Aim of the exercise: Return the lines below that contain "affinity".

Information supplied:
| Crystal | Symmetry | Case | Functional | Remark | Result |
|---|---|---|---|---|---|
| MoVB2 | #109 | - | GGA-PBE | - | mass density 7.171 g/cm^3; average nearest-neighbor distance 2.057 Å; cell parameter a 3.066 Å; c-axis lattice parameter 16.61 Å; average nearest-neighbor distance at the 6-coordinate V site 2.269 Å |
| GaBi | #216 | lattice fixed to that of GaSb | GGA-PBEsol | doubtful | DOS within ~0.2 eV of EF 0.069 states/eV per atom |
| β′-ZnAg | - | - | GGA-PBEsol | - | DOS within ~0.2 eV of EF 0.249 states/eV per atom; average vF 14.09 10⁵ m/s |
| CrSi2 | #225 | - | WC | - | wavenumber of the lowest-lying optical phonon at the Brillouin zone centre (negative if imaginary) 248.1 cm-1 |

DFT results

Formula; Symmetry; System; Functional; Remark; Result; experimental value
Ag6SiSb; No. 25; -; GGA-PBE; -; theoretical electronic band gap 0.00 eV; -
PtAu; P4/mmm; -; GGA-PBE; -; volume 16.8 A^3/atom; -
ordered TiSe1.5Te0.5; No. 156; selenium-site arsenic (site 3 of 3), 1/12 substitution; DFT-LDA; -; substitutional energy 1.46 eV; -
Sn7Ge3Si2; No. 156; -; GFN1-xTB (tight binding); -; "C44 18.65 GPa; VRH Poisson's ratio 0.330; estimated Vickers hardness (empirical correlation) 3.320 GPa"; -
TiNbO4; No. 119; (1 0 0) surface plane, 5.9 Å thick; DFT-LDA; -; net magnetization 0.05 μB/atom; -
fcc Ru; -; (0 0 1) surface plane, 15.2 Å thick; GGA-PBE; -; E_vac − EF 4.85 eV; Ru (P63/mmc): work function = 5.52 eV ((001) face, macroscopic work function)
ordered W0.5Mo0.5S0.5Te1.5; No. 156; neutral tellurium vacancy (site 1 of 3), 24-atom supercell, referenced to the pure elements; GGA-PBE; doubtful: it includes the strain energy of another functional's geometry; E_f 1.93 eV; -
ordered In0.4Al0.6As; No. 44; (1 0 0) surface plane, 6.2 Å thick; PBE0@PBE; -; theoretical minimum direct band gap 1.768 eV; -
PbBr2; No. 62; atomically thin sheet, 2L; rev-vdW-DF2; -; conduction-band effective mass 0.32 m_0; -
wurtzite ZnSe; No. 186; (11-20) surface plane, 6.0 Å thick; GGA-PBEsol; -; IP 5.92 eV; ZnSe (F-43m): ionisation energy = 6.7 eV (sum of band gap and electron affinity)
HfSnO4; No. 14; (0 1 0) surface plane, 9.6 Å thick; GGA-PBE; -; electron affinity 5.19 eV; -
VCoSi; No. 216; (1 1 0) surface plane, 7.6 Å thick; r²SCAN; -; E_vac − EF 4.44 eV; -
crystal, space group, system, theory, computed band-gap energy [eV]
ordered CdS0.5Se0.5, P3m1, -, HSE03, 1.45
AlInO3, R3m, "(11-20) slab, 4.9 Å thin film", DFT-PBEsol, 1.20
Computed values

HSE06 ΔSCF on r2SCAN+rVV10 geometries gives a surface Mg atom (bonded to 5 O, and to Cl of the adsorbate; level with the adsorbate-free surface's top heavy atom) beside intact adsorbed SiMe3Cl on bare MgO(100) (coverage 0.71 per nm²) (remark: its lab check passed, but had no case like this; at best metastable, as a reacted form is lower) a core-level Mg 2p3/2 binding-energy shift (relative to the substrate's own line) of 0.66 eV.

DFT results

Within r²SCAN+rVV10, α-GeTe (space group R3m) is found to have an energy difference ΔE vs. the rock salt (B1) structure of -27.70 meV per atom.
zinc-blende scandium nitride was studied in PBE, where its energy difference ΔE vs. the rock salt (B1) structure equals 303.8 meV per atom.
Computed values

| Formula | Space group | System | Method | Result | experiment |
|---|---|---|---|---|---|
| orthorhombic BeHgSe$_{5}$Zn$_{3}$ | No. 44 | - | DFT-PBEsol | directionally averaged hole effective mass (harmonic mean) 0.215 m₀; G$_{Hill}$ 27.26 GPa; E$_{Hill}$ 71.75 GPa; Poisson's ratio (Voigt–Reuss–Hill average) 0.316; polycrystalline P-wave velocity 4.134 km/s | - |
| monoclinic CoMn$_{2}$O$_{4}$S$_{2}$ | No. 8 | +0.8% uniaxial strain along [010] | DFT-HSE06 | calculated electronic band gap 0.0 eV | - |
| trigonal InO$_{3}$Si | No. 162 | -1% uniaxial strain along [1-100] | DFT (LDA) | calculated electronic band gap 1.8 eV | - |
| orthorhombic ordered GaP$_{0.25}$As$_{0.25}$Sb$_{0.5}$ | No. 38 | at 0.5 GPa | DFT-r2SCAN | median optical excitation energy 3.812 eV | - |
| triclinic Cr$_{3}$Se$_{4}$ | No. 2 | +1.5% biaxial strain in the (001) plane | DFT-PBEsol | D(E) averaged from about 0.4 eV below to about 0.4 eV above E$_{F}$ 0.492 states/eV per atom; maximum atom-resolved spin moment 2.711 Bohr magnetons; E(ε) − E(0) 2.555 meV/atom; mean in-plane stress σ$_{∥}$ (positive = tensile) 1.564 GPa | unstrained Cr3Se4 (C2/m): ordered moment = 3 μB (for Cr, 4.2 K, Cr II site) |
| trigonal Hg$_{2}$Te$_{3}$Zn | No. 164 | - | HISS | calculated electronic band gap 0.0 eV | - |
| orthorhombic AlKSTe | No. 24 | - | M11 | calculated smallest direct gap 8.241 eV | - |
| monoclinic N$_{2}$Ra | No. 15 | - | DFT-HSE06 | D(E) averaged from about 0.2 eV below to about 0.2 eV above E$_{F}$ 0.332 states/eV per atom | - |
{"compound": "K3CsS2", "space_group": "P-4m2, No. 115", "method": "vdW-DF-C09", "Debye characteristic temperature from elastic data [K]": 171.6}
## vacant Ni site on the Ni/Si-terminated (010) facet of NiSi (structure type MnP), surface reconstruction not considered
r2SCAN meta-GGA results
remark: not checked against measurements; its lowest form is Si vacancy plus Ni vacancy plus Si on Ni's site plus Ni adatom; a lower form of the defect may exist; this ideal face wouldn't be stable in equilibrium
E_f,eff (300 °C, stoichiometric bulk reference): 0.18 eV

## the Al adatom on Al-terminated θ-CuAl2(110), top atoms shifted to the lowest form found in the cut's own cell
r2SCAN meta-GGA results
remark: not checked against measurements
E_f,eff (300 °C, stoichiometric bulk reference): 0.43 eV

## single palladium adatom on the palladium-terminated (11-20) face of Fe2P-structured Pd2Si, bulk-truncated surface, most stable termination
r2SCAN meta-GGA results
remark: not checked against measurements; this ideal face wouldn't be stable in equilibrium; the crystal distorts easily, so it may depend on the cell
E_f,eff (300 °C, stoichiometric bulk reference): 0.05 eV

## the Hf adatom on Al-terminated D022 Al3Hf(112), top atoms shifted to the lowest form found in the cut's own cell
DFT (PBEsol) results
remark: not checked against measurements; its lowest form is Hf on Al's site plus Al adatom
E_f,eff (300 °C, stoichiometric bulk reference): 1.69 eV

## the Si vacancy on Rh/Si-terminated MnP-type RhSi(101), top atoms shifted to the lowest form found in the cut's own cell
DFT (PBEsol) results
remark: not checked against measurements
E_f,eff (300 °C, stoichiometric bulk reference): 0.99 eV

## the Al vacancy on Al-terminated I4/mmm Al4Ca(101), ideal cut, lowest-energy termination
r2SCAN meta-GGA results
remark: not checked against measurements; this ideal face wouldn't be stable in equilibrium
E_f,eff (300 °C, stoichiometric bulk reference): 0.45 eV

## Mo3Si [Pm-3n], Si vacancy
DFT (PBEsol) results
remark: the same calculation in r2SCAN missed its lab check on diffusion in compounds
effective energy of formation of the defect at 300 °C, stoichiometric crystal: 3.02 eV

## cobalt disilicide [#225], Co–vacancy pair on the Si sublattice
r2SCAN meta-GGA results
remark: this method missed its lab check on diffusion in compounds; its lowest form is 2 × Si vacancy plus Co interstitial
effective energy of formation of the defect at 300 °C, stoichiometric crystal: 4.56 eV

Output for this task:
wurtzite ZnSe; No. 186; (11-20) surface plane, 6.0 Å thick; GGA-PBEsol; -; IP 5.92 eV; ZnSe (F-43m): ionisation energy = 6.7 eV (sum of band gap and electron affinity)
HfSnO4; No. 14; (0 1 0) surface plane, 9.6 Å thick; GGA-PBE; -; electron affinity 5.19 eV; -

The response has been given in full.